• Exercise
Each line of the data below that contains "substrates" must be copied.

(Excerpts from a dataset)
|---|

Estimates for ideal, clean interfaces

Crystal; Functional; Remark; Result
P6/mmm ThNi2(0001) on Pnma SrY2O4(001); surrogate r2SCAN+rVV10; this method failed a lab check: work of separation; work of separation (WoS) 1.41 J/m2
orthorhombic RuB2(100)/rhombohedral Sr2NI(10-14); surrogate r2SCAN+rVV10; this method failed a lab check: work of separation; work of separation (WoS) 2.12 J/m2
cubic ZrRu(110)/cubic perovskite KMgH3(110); surrogate r2SCAN+rVV10; this method failed a lab check: work of separation; work of separation (WoS) 1.95 J/m2
Pt(111) on a BaO-terminated BaSnO3(001) (cubic perovskite structure) substrate; surrogate r2SCAN+rVV10; this method failed a lab check: a work of adhesion's change between two substrates; interfacial cleavage energy 0.9 J/m2
hexagonal AuSn(10-10)/rhombohedral Ca2PI(0001); surrogate r2SCAN+rVV10; this method failed a lab check: work of separation; work of separation (WoS) 0.24 J/m2
hexagonal Pt2Ge(10-10)/cubic YIr2(100); surrogate r2SCAN+rVV10; -; work of separation (WoS) 3.43 J/m2
TiN(001) on a LiYF4(101) (scheelite structure) substrate; surrogate r2SCAN+rVV10; this method failed a lab check: a work of adhesion's change between two substrates; interfacial cleavage energy 0.58 J/m2
P63/mmc Os(0001) on Fm-3m Pt(100); surrogate r2SCAN+rVV10; -; work of separation (WoS) 5.21 J/m2
hexagonal Tc(0001)/cubic YN(100); surrogate r2SCAN+rVV10; this method failed a lab check: work of separation; work of separation (WoS) 2.2 J/m2
tetragonal Nb5Si3(110)/tetragonal CdZnTe2(100) [zincblende (110)]; surrogate r2SCAN+rVV10; this method failed a lab check: work of separation; work of separation (WoS) 2.15 J/m2
hexagonal Cr2AlC(0001)/tetragonal V3B2(110); surrogate r2SCAN+rVV10; -; work of separation (WoS) 5.76 J/m2
tetragonal CoSn2(110)/B2 YbIn(100); surrogate r2SCAN+rVV10; -; work of separation (WoS) 2.12 J/m2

|---|

• Task solution
Pt(111) on a BaO-terminated BaSnO3(001) (cubic perovskite structure) substrate; surrogate r2SCAN+rVV10; this method failed a lab check: a work of adhesion's change between two substrates; interfacial cleavage energy 0.9 J/m2
TiN(001) on a LiYF4(101) (scheelite structure) substrate; surrogate r2SCAN+rVV10; this method failed a lab check: a work of adhesion's change between two substrates; interfacial cleavage energy 0.58 J/m2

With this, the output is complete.